Task requirements
After locating the line that contains "HfO2(010)): 0.04 eV", restate it and each later line word for word through the end of the records.

Source records Start Marker

DFT results

monoclinic hafnium oxide (space group P2₁/c, No. 14), defect pair of an oxygen vacancy defect and substitutional silicon on the hafnium site, charge 0, on the O site with 3 Hf at 2.04 to 2.14 Å, atom: Hf with 6 O at 2.01 to 2.16 Å, 2.2 Å from the defect
functional: r2SCAN ΔSCF
remark: such values missed their lab check, which had only other elements; the frozen core may make Hf's shifts 10 to 20% too large
core-level Hf 4f binding-energy shift (relative to the perfect crystal): 0.21 eV
initial-state part of the Hf 4f shift (relative to the perfect crystal): 0.35 eV
final-state (screening) part of the Hf 4f shift (relative to the perfect crystal): -0.14 eV

amorphous SiO₂ with an amorphous HfO₂ overlayer, Hf atom (bonded to 7 O at 2.06 to 2.33 Å; 3.3 Å into the amorphous HfO2 from the interface) in a stack
functional: PBEsol ΔSCF on HSE06 geometries
remark: atoms' shifts narrowly missed their lab check; one small model of the interface; the frozen core made Hf's shifts 21% too large in test molecules
core-level Hf 4f binding-energy shift (relative to the mean line inside the amorphous HfO2): 0.21 eV
initial-state part of the Hf 4f shift (relative to the mean line inside the amorphous HfO2): 0.21 eV
final-state (screening) part of the Hf 4f shift (relative to the mean line inside the amorphous HfO2): 0.00 eV

monoclinic HfO2(010) between TiN(001) electrodes with 3.7 more O per nm², Hf atom (bonded to 6 O at 2.04 to 2.16 Å; 3.4 Å into the monoclinic HfO2(010) from the electrode's outer plane) in a stack
functional: r2SCAN ΔSCF
remark: atoms' shifts narrowly missed their lab check; one small model of the interface; a final state screened by an electron from the metal, up to 1 eV under the poorly screened one; the shift's zero is unsure by a few tenths of an eV; the frozen core made Hf's shifts 21% too large in test molecules
core-level Hf 4f binding-energy shift (relative to the mean line 3 to 5.5 Å from the metal in the monoclinic HfO2(010)): 0.04 eV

W3VB4 (Pmm2, orthorhombic) by r2SCAN → interband contribution to ε_2 at 3 eV 14, interband contribution to ε_2 at 5 eV 13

Source records End Marker

Answer
core-level Hf 4f binding-energy shift (relative to the mean line 3 to 5.5 Å from the metal in the monoclinic HfO2(010)): 0.04 eV

W3VB4 (Pmm2, orthorhombic) by r2SCAN → interband contribution to ε_2 at 3 eV 14, interband contribution to ε_2 at 5 eV 13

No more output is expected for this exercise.